◆ **What the task asks**: Only one stretch of the records below is wanted: the lines from the one holding "According to ML-r2SCAN+U, NaCaFeF6" through the one holding "At the ML-r²SCAN level, Hf3Fr2OF12". Return it exactly, both ends included.

Stored records:
# Estimates from a network trained on simulations

According to ML-r2SCAN+U, Mn3Nb2Sn3Sb4O24 (space group P1) (at 300 K) has an isotope-pure lattice thermal conductivity (LTC) of 6.4 W/m·K.
According to ML-r²SCAN, Li6SrRb2P4 (space group #15) (temperature: 300) has a mean κ_lat at 300 K with no phonon–isotope scattering (r2SCAN phonon BTE) of 1.56 W/m·K.
According to ML-r²SCAN, AlPtBiO6 (space group #149) (calculated at 300 K) has an isotope-pure lattice thermal conductivity (LTC) of 16.1 W/m·K.
At the ML-r²SCAN level, NiCu2GeO4 (space group #10) (calculated at 300 K) shows an isotope-pure lattice thermal conductivity (LTC) of 28.4 W/m·K.
According to ML-r2SCAN+rVV10, Be8Mg2C5 (space group #139) (temperature: 300) has a mean κ_lat at 300 K with no phonon–isotope scattering (r2SCAN phonon BTE) of 25.1 W/m·K.
According to ML-r²SCAN, Na3AsO3S (space group #161) (temperature: 300) has a mean κ_lat at 300 K with no phonon–isotope scattering (r2SCAN phonon BTE) of 1.22 W/m·K.
At the ML-r²SCAN level, Al3AgAs2Se2 (space group #115) (calculated at 300 K) shows an isotope-pure lattice thermal conductivity (LTC) of 2.65 W/m·K.
According to ML-r2SCAN+U, NaCaFeF6 (space group P212121) (at 300 K) has an isotope-pure lattice thermal conductivity (LTC) of 1.24 W/m·K.
At the ML-r²SCAN level, Rh2HgSe4 (space group #227) (calculated at 300 K) shows an isotope-pure lattice thermal conductivity (LTC) of 4.3 W/m·K.
According to ML-r²SCAN, V3YN6 (space group #11) has a mean κ_lat at 300 K with no phonon–isotope scattering (r2SCAN phonon BTE) of 3.5 W/m·K.
At the ML-r²SCAN level, Hf3Fr2OF12 (space group #166) (calculated at 300 K) shows an isotope-pure lattice thermal conductivity (LTC) of 1.30 W/m·K.
At the ML-r2SCAN+rVV10 level, Ga12HgCs4Sb6P4 (space group #217) (temperature: 300) shows a mean κ_lat at 300 K with no phonon–isotope scattering (r2SCAN phonon BTE) of 3.5 W/m·K.
According to ML-r²SCAN, EuYMo2Se4S4 (space group P-1) (at 300 K) has an isotope-pure lattice thermal conductivity (LTC) of 1.23 W/m·K.
According to ML-r²SCAN, SnKClO6 (space group #182) (calculated at 300 K) has an isotope-pure lattice thermal conductivity (LTC) of 2.94 W/m·K.
At the ML-r²SCAN level, In2SiS (space group #122) (calculated at 300 K) shows an isotope-pure lattice thermal conductivity (LTC) of 9.6 W/m·K.
According to ML-r²SCAN, K3Cs9Te4Se2O18 (space group #51) has a mean κ_lat at 300 K with no phonon–isotope scattering (r2SCAN phonon BTE) of 0.44 W/m·K.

◆ **Response area**:
According to ML-r2SCAN+U, NaCaFeF6 (space group P212121) (at 300 K) has an isotope-pure lattice thermal conductivity (LTC) of 1.24 W/m·K.
At the ML-r²SCAN level, Rh2HgSe4 (space group #227) (calculated at 300 K) shows an isotope-pure lattice thermal conductivity (LTC) of 4.3 W/m·K.
According to ML-r²SCAN, V3YN6 (space group #11) has a mean κ_lat at 300 K with no phonon–isotope scattering (r2SCAN phonon BTE) of 3.5 W/m·K.
At the ML-r²SCAN level, Hf3Fr2OF12 (space group #166) (calculated at 300 K) shows an isotope-pure lattice thermal conductivity (LTC) of 1.30 W/m·K.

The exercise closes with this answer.